- Problem to work on
Would you output all the data exactly as it stands?

----- Records shown

Formula & Space group & Theory & K0 [GPa] \\
\hline
Ba2Ni2Ga & No. 25 & ML-r2SCAN+rVV10 & 33.4 \\
SrPtGeSi2 & No. 58 & ML-DFT-r2SCAN & 96 \\
Cu2HgO3 & No. 15 & ML-DFT-r2SCAN & 77 \\
Zr5Zn4CoCu7Pd3 & No. 218 & ML-DFT-r2SCAN & 143 \\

----------

- Result
Formula & Space group & Theory & K0 [GPa] \\
\hline
Ba2Ni2Ga & No. 25 & ML-r2SCAN+rVV10 & 33.4 \\
SrPtGeSi2 & No. 58 & ML-DFT-r2SCAN & 96 \\
Cu2HgO3 & No. 15 & ML-DFT-r2SCAN & 77 \\
Zr5Zn4CoCu7Pd3 & No. 218 & ML-DFT-r2SCAN & 143 \\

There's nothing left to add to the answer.